Taking the listing below line by line, tally those that contain the string "InGaZnO₄". Give the total alone.
** DATA SHOWN follows **
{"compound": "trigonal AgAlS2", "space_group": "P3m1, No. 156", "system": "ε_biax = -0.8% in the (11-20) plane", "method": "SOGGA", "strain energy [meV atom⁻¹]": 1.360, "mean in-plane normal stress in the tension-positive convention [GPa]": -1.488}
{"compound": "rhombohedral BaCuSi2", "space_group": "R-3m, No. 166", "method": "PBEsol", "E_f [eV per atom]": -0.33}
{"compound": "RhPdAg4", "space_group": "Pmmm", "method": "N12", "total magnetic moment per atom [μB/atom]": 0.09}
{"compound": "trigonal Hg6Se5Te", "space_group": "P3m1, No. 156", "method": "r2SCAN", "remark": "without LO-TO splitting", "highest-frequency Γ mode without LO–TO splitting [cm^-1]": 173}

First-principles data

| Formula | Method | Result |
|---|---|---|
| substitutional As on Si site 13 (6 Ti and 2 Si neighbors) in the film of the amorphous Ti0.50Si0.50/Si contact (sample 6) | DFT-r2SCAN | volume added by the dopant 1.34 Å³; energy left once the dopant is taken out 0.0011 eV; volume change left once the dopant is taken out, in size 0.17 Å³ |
** End of DATA SHOWN **
** DATA SHOWN follows **
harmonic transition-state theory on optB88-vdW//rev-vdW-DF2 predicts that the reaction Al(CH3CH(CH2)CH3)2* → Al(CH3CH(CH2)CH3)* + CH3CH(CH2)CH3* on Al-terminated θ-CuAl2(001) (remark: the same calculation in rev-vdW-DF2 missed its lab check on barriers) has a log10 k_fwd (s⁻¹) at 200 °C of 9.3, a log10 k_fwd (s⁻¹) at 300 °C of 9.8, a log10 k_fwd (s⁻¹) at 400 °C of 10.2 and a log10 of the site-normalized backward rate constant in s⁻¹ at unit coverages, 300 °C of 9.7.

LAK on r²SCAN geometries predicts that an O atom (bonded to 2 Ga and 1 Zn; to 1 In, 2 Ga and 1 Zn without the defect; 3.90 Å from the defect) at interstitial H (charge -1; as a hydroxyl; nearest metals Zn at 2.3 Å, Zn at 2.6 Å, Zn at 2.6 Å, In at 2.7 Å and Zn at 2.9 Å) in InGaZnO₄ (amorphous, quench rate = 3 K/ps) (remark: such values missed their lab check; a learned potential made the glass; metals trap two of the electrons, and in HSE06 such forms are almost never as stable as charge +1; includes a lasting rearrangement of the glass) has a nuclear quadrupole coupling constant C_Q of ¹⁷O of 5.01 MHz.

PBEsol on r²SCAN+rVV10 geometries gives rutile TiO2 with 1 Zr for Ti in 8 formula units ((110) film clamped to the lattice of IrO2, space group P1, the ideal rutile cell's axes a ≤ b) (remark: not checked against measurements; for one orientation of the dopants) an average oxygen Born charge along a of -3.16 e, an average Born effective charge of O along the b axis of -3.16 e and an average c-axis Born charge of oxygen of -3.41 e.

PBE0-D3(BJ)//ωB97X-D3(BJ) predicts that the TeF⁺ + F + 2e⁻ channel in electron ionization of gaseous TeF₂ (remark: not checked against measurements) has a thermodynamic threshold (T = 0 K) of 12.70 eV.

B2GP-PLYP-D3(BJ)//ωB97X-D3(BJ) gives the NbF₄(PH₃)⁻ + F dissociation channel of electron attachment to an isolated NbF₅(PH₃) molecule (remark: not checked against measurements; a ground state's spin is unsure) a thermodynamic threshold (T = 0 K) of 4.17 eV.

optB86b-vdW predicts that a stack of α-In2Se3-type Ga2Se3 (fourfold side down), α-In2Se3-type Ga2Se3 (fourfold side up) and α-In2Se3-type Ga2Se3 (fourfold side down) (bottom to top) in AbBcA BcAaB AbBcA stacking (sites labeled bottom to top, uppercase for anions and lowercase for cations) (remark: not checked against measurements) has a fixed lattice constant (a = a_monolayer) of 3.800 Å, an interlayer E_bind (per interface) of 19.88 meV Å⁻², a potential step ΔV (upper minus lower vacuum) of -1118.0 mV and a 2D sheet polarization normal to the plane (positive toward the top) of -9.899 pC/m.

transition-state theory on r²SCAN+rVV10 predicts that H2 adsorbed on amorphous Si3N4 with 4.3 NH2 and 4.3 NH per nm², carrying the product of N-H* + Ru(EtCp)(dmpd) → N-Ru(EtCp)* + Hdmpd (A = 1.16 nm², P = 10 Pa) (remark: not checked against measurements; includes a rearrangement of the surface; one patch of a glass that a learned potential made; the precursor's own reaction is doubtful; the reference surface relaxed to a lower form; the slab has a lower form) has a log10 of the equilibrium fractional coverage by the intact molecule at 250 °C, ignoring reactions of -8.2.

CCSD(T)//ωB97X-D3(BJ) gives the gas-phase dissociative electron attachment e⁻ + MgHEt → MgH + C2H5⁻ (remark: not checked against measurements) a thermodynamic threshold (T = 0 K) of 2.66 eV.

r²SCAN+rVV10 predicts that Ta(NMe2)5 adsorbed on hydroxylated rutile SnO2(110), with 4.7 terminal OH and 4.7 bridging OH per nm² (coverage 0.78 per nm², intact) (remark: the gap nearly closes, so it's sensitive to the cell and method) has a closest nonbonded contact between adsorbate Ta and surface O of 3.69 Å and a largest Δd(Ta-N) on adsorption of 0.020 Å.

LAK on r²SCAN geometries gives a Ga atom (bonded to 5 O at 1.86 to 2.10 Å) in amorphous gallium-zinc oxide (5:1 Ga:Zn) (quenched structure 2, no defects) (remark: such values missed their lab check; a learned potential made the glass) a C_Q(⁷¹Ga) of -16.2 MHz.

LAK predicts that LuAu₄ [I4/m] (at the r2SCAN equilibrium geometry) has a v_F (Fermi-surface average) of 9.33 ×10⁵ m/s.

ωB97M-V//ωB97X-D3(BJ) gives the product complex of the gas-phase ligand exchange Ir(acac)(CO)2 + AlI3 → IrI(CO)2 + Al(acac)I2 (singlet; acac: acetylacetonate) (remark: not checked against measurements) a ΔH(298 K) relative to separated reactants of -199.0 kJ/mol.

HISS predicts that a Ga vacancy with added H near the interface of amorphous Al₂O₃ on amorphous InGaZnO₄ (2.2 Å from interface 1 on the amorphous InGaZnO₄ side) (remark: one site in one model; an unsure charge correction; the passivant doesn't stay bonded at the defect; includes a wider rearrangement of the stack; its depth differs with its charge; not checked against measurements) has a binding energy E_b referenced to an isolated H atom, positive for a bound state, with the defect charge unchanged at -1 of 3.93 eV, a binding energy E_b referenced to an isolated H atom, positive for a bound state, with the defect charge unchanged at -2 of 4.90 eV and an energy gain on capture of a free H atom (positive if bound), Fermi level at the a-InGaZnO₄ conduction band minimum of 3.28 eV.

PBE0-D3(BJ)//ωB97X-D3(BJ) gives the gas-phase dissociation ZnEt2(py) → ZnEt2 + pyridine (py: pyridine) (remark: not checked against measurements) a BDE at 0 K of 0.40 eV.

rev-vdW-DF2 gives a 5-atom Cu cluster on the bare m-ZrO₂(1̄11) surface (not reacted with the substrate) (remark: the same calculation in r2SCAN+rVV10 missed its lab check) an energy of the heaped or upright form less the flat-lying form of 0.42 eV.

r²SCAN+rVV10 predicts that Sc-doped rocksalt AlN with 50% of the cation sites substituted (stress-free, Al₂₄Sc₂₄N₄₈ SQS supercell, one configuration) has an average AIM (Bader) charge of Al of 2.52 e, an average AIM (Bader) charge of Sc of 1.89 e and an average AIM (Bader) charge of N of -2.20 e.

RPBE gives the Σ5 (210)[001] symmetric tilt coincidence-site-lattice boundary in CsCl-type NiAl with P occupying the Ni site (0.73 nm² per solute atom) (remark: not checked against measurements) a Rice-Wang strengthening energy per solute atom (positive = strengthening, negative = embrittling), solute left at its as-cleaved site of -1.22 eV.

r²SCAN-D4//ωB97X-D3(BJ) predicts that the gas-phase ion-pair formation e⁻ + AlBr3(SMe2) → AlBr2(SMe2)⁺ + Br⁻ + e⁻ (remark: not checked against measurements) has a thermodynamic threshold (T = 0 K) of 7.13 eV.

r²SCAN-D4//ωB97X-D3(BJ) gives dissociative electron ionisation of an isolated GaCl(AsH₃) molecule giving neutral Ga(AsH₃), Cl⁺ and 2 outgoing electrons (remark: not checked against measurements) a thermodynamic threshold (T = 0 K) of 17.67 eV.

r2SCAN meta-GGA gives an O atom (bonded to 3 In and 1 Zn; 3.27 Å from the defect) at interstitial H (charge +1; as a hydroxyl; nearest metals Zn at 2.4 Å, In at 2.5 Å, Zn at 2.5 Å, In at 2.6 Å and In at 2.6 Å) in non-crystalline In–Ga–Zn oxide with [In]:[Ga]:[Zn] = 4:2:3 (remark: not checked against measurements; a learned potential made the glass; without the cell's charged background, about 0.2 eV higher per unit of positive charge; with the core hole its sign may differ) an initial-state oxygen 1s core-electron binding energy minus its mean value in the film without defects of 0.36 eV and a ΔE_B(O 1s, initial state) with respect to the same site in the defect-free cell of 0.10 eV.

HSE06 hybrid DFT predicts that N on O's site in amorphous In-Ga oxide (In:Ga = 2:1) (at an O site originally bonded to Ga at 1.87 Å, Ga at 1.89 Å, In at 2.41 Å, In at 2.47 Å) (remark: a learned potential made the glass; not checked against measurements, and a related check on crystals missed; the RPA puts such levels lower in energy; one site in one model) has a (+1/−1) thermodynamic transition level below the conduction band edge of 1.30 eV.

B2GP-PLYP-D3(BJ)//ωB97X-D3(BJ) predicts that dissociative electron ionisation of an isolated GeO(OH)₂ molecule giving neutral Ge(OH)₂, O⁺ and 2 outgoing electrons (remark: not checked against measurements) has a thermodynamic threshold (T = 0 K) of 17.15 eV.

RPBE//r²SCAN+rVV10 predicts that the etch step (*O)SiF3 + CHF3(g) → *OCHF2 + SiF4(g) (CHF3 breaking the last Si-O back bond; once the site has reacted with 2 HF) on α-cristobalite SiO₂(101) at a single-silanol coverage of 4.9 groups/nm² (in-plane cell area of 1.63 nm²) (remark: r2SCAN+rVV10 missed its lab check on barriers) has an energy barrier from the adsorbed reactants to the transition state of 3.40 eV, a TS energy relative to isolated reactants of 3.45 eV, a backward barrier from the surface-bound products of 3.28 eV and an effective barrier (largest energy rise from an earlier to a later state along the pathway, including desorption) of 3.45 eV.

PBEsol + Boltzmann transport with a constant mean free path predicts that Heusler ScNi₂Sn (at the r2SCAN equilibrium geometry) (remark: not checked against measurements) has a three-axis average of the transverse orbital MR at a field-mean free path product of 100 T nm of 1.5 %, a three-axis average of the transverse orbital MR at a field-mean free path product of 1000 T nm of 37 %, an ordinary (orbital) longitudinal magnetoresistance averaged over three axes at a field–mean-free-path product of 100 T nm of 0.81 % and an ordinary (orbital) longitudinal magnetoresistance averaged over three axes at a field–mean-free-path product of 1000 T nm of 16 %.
** End of DATA SHOWN **
EXERCISE ANSWER: 2